- _Problem description_
Within the material below, count every line with the string "acetylacetone". Give no more than the number.

- _Data_

r²SCAN+rVV10 gives the reaction [C5H6O2]H* + Hf(OtBu)4 → [C5H6O2]Hf(OtBu)3* + tBuOH (Hf(OtBu)4 = tetrakis(tert-butoxo)hafnium) at a full inhibitor layer of acetylacetone (enol) (bound by Hacac → C5H7O2* + ½ H2; 2.5 per nm²) on clean Ru(0001) (surface cell area 1.57 nm²) a TS H···O distance, shorter reacting contact of 1.11 angstrom, a longer reacting H-O distance at the transition state of 1.33 angstrom, a TS Hf···O distance, shorter reacting contact of 2.10 angstrom and a longer reacting Hf-O distance at the transition state of 2.41 angstrom.

r²SCAN+rVV10 gives the reaction O-H* + RuO4 → O-RuO3(OH)* at a full inhibitor layer of 2,2,6,6-tetramethyl-3,5-heptanedione (enol) (bound by Hthd + OH* → C11H19O2* + H2O; 1.4 per nm²), less one molecule per cell, on OH-terminated amorphous SiO2 (4.1 OH nm⁻²) (surface cell area 1.45 nm²) (remark: one patch of a glass that a learned potential made; the slab has a lower form) a TS H–O distance (reacting, shortest of 4) of 1.07 angstrom, a longest of the 4 reacting H–O distances at the transition state of 1.38 angstrom and a length of the reacting Ru–O bond in the transition-state structure of 2.20 angstrom.

r²SCAN+rVV10 predicts that the reaction [C3H6Cl2Si]H* + RuO4 → [C3H6Cl2Si]ORuO2(OH)* at a full inhibitor layer of trichloro(propyl)silane (bound by Si(nPr)Cl3 → SiC3H7Cl2* + Cl*; 2.0 per nm²) on clean Cu(111) (surface cell area 1.48 nm²) (remark: an unconfirmed saddle) has a length of the reacting H–O bond in the transition-state structure of 1.08 angstrom, a length of the reacting C–O bond in the transition-state structure of 2.45 angstrom and a length of the reacting C–H bond in the transition-state structure of 1.61 angstrom.

r²SCAN+rVV10 gives the reaction [C6H5N]H* + Hf(OiPr)4 → [C6H5N]Hf(OiPr)3* + iPrOH (Hf(OiPr)4 = tetraisopropoxohafnium) at a full inhibitor layer of aniline (bound by aniline → C6H6N* + ½ H2; 2.0 per nm²) on clean W(110) (surface cell area 1.48 nm²) a length of the reacting H–O bond in the transition-state structure of 1.18 angstrom, a length of the reacting Hf–N bond in the transition-state structure of 2.18 angstrom, a length of the reacting N–H bond in the transition-state structure of 1.33 angstrom and a length of the reacting Hf–O bond in the transition-state structure of 2.27 angstrom.

r²SCAN+rVV10 gives the reaction O-H* + Hf(OtBu)4 → O-Hf(OtBu)3* + tBuOH (Hf(OtBu)4 = tetrakis(tert-butoxo)hafnium) at a full inhibitor layer of aniline (bound by aniline + OH* → C6H6N* + H2O; 4.2 per nm²) on OH-terminated amorphous HfO2 (6.7 OH nm⁻²) (surface cell area 1.19 nm²) (remark: a surface atom is drawn up, over an unknown barrier; an unconfirmed saddle; one patch of a glass that a learned potential made) a TS H···O distance, shorter reacting contact of 1.20 angstrom, a longer reacting H-O distance at the transition state of 1.24 angstrom, a TS Hf···O distance, shorter reacting contact of 2.10 angstrom and a longer reacting Hf-O distance at the transition state of 2.49 angstrom.

r²SCAN+rVV10 predicts that the reaction N-H* + HfCp(OMe)3 → N-Hf(C5H5)(OMe)2* + MeOH (HfCp(OMe)3 = (cyclopentadienyl)trimethoxohafnium) at a full inhibitor layer of acetylacetone (enol) (bound by Hacac + NH2* → C5H7O2* + NH3; 3.4 per nm²), less one molecule per cell, on a-Si3N4 surface bearing 4.3 NH2 groups and 4.3 NH groups per nm² (surface cell area 1.16 nm²) (remark: one patch of a glass that a learned potential made; the slab has a lower form) has a length of the reacting H–O bond in the transition-state structure of 1.12 angstrom, a length of the reacting Hf–N bond in the transition-state structure of 2.48 angstrom, a length of the reacting N–H bond in the transition-state structure of 1.39 angstrom and a length of the reacting Hf–O bond in the transition-state structure of 2.15 angstrom.

r²SCAN+rVV10 gives the reaction O-H* + MoO2Cl2 → O-MoOCl2(OH)* at a full inhibitor layer of aniline (bound by aniline + OH* → C6H6N* + H2O; 3.9 per nm²), less one molecule per cell, on OH-terminated amorphous Ta2O5 (4.7 OH nm⁻²) (surface cell area 1.27 nm²) (remark: an unconfirmed saddle; one patch of a glass that a learned potential made; the slab has a lower form) a TS H···O distance, shorter reacting contact of 1.19 angstrom, a longer reacting H-O distance at the transition state of 1.26 angstrom and a length of the reacting Mo–O bond in the transition-state structure of 2.24 angstrom.

r²SCAN+rVV10 gives the reaction Hf(NMe2)4 → C8H23HfN4* + H* (by C-H scission; Hf(NMe2)4 = tetrakis(dimethylamido)hafnium) at a full inhibitor layer of (dimethylamino)trimethylsilane (bound by SiMe3(NMe2) + H* → SiC3H9* + C2H7N; 2.5 per nm²) on disordered RuO2 layer on Ru(0001), with 3.8 OH per nm² (a model of ruthenium's native oxide) (1.57 nm² cell) (remark: one patch of a glass that a learned potential made) a length of the reacting H–O bond in the transition-state structure of 1.17 angstrom, a length of the reacting C–H bond in the transition-state structure of 1.41 angstrom and a length of the reacting C–Ru bond in the transition-state structure of 3.53 angstrom.

r²SCAN+rVV10 gives the reaction O-H* + AlMe2(OiPr) → O-AlMe2* + iPrOH (AlMe2(OiPr) = isopropoxodimethylaluminium) at a full inhibitor layer of bis(dimethylamino)dimethylsilane (bound by SiMe2(NMe2)2 + H* → SiC4H12N* + C2H7N; 1.8 per nm²), less one molecule per cell, on OH-terminated amorphous Al2O3 (7.2 OH nm⁻²) (surface cell area 1.11 nm²) (remark: one patch of a glass that a learned potential made; the slab has a lower form) a TS H–O distance (reacting, shortest of 4) of 1.00 angstrom, a longest of the 4 reacting H–O distances at the transition state of 1.61 angstrom, a TS Al···O distance, shorter reacting contact of 1.78 angstrom and a longer reacting Al-O distance at the transition state of 1.91 angstrom.

r²SCAN+rVV10 gives the reaction Ru(EtCp)2 → C14H17Ru* + H* (by C-H scission, and then H2O leaves to the gas; Ru(EtCp)2 = bis(ethylcyclopentadienyl)ruthenium) at a full inhibitor layer of bis(dimethylamino)dimethylsilane (bound by SiMe2(NMe2)2 + H* → SiC4H12N* + C2H7N; 1.4 per nm²) on Cu2O(100) with 5.6 bridging OH per nm² (a model of copper's native oxide) (1.43 nm² cell) a length of the reacting H–O bond in the transition-state structure of 1.31 angstrom, a length of the reacting C–Cu bond in the transition-state structure of 1.96 angstrom, a length of the reacting C–H bond in the transition-state structure of 1.37 angstrom and a length of the reacting O–Cu bond in the transition-state structure of 2.68 angstrom.

r²SCAN+rVV10 gives the reaction [CO2]H* + RuO4 → [CO2]ORuO2(OH)* at a full inhibitor layer of HCOOH (bound by HCOOH → CHO2* + ½ H2; 5.6 per nm²) on bare TiN(100) surface (surface cell area 1.78 nm²) (remark: its electronic state is in doubt) a length of the reacting H–O bond in the transition-state structure of 1.38 angstrom, a length of the reacting C–O bond in the transition-state structure of 1.41 angstrom and a length of the reacting C–H bond in the transition-state structure of 1.27 angstrom.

- _Answer box_
2